• **TASK PROMPT**:
All of the entries need to be written out again, exactly as they are.

========================

Calculated properties

crystal & space group & case & theory & remark & calculated minimum direct band gap [eV] \\
\hline
BAlAsBi(11$\bar{2}$0) slab & R3m, #160 & d$_{slab}$ = 5.9 Å & HSE06@PBE & doubtful: the step to a band edge, which was taken from another method's bands, may not hold here & 0.489 \\
SnSi$_{2}$Ge$_{3}$ & I$\bar{4}$m2, #119 & - & GLLB-SC & - & 0.502 \\
Ge$_{2}$N$_{2}$O(010) slab & Cmc2$_{1}$, #36 & d$_{slab}$ = 8.8 Å & PBE+D3(BJ) & - & 1.722 \\
MgCd$_{2}$PAs(11$\bar{2}$0) slab & P3m1, #156 & d$_{slab}$ = 8.4 Å & HSE06@PBE & - & 0.638 \\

When Y<sub>2</sub>AuMg (Fm-3m, #225) (ε<sub>biax</sub> = +2% in the (111) plane) is calculated with LDA, the DOS near E<sub>F</sub> (about ±0.2 eV) is 0.891 states/eV per atom and the average band velocity magnitude at E<sub>F</sub> is 3.248 10⁵ m/s.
The (10-11) surface of AgCu2Al4 in R-3m (12.0 Å film) was studied in HSE06, where its calculated energy band gap equals 0.00 eV.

DFT (r2SCAN) gives Cu₃S₂ (Cm) a volume per atom of 16.1 Å³/atom.
DFT (r2SCAN) gives Sn₃AuBa₃ (C2/m) a volume per atom of 36.2 Å³/atom.
DFT (r2SCAN) gives Zn₄Mg₃Ca (Pmma) a volume per atom of 19.5 Å³/atom.
DFT (r2SCAN) predicts that Ni₂S (Cmc2₁) has a volume per atom of 12.9 Å³/atom.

========================

• **SOLUTION FOR THIS EXERCISE**:
Calculated properties

crystal & space group & case & theory & remark & calculated minimum direct band gap [eV] \\
\hline
BAlAsBi(11$\bar{2}$0) slab & R3m, #160 & d$_{slab}$ = 5.9 Å & HSE06@PBE & doubtful: the step to a band edge, which was taken from another method's bands, may not hold here & 0.489 \\
SnSi$_{2}$Ge$_{3}$ & I$\bar{4}$m2, #119 & - & GLLB-SC & - & 0.502 \\
Ge$_{2}$N$_{2}$O(010) slab & Cmc2$_{1}$, #36 & d$_{slab}$ = 8.8 Å & PBE+D3(BJ) & - & 1.722 \\
MgCd$_{2}$PAs(11$\bar{2}$0) slab & P3m1, #156 & d$_{slab}$ = 8.4 Å & HSE06@PBE & - & 0.638 \\

When Y<sub>2</sub>AuMg (Fm-3m, #225) (ε<sub>biax</sub> = +2% in the (111) plane) is calculated with LDA, the DOS near E<sub>F</sub> (about ±0.2 eV) is 0.891 states/eV per atom and the average band velocity magnitude at E<sub>F</sub> is 3.248 10⁵ m/s.
The (10-11) surface of AgCu2Al4 in R-3m (12.0 Å film) was studied in HSE06, where its calculated energy band gap equals 0.00 eV.

DFT (r2SCAN) gives Cu₃S₂ (Cm) a volume per atom of 16.1 Å³/atom.
DFT (r2SCAN) gives Sn₃AuBa₃ (C2/m) a volume per atom of 36.2 Å³/atom.
DFT (r2SCAN) gives Zn₄Mg₃Ca (Pmma) a volume per atom of 19.5 Å³/atom.
DFT (r2SCAN) predicts that Ni₂S (Cmc2₁) has a volume per atom of 12.9 Å³/atom.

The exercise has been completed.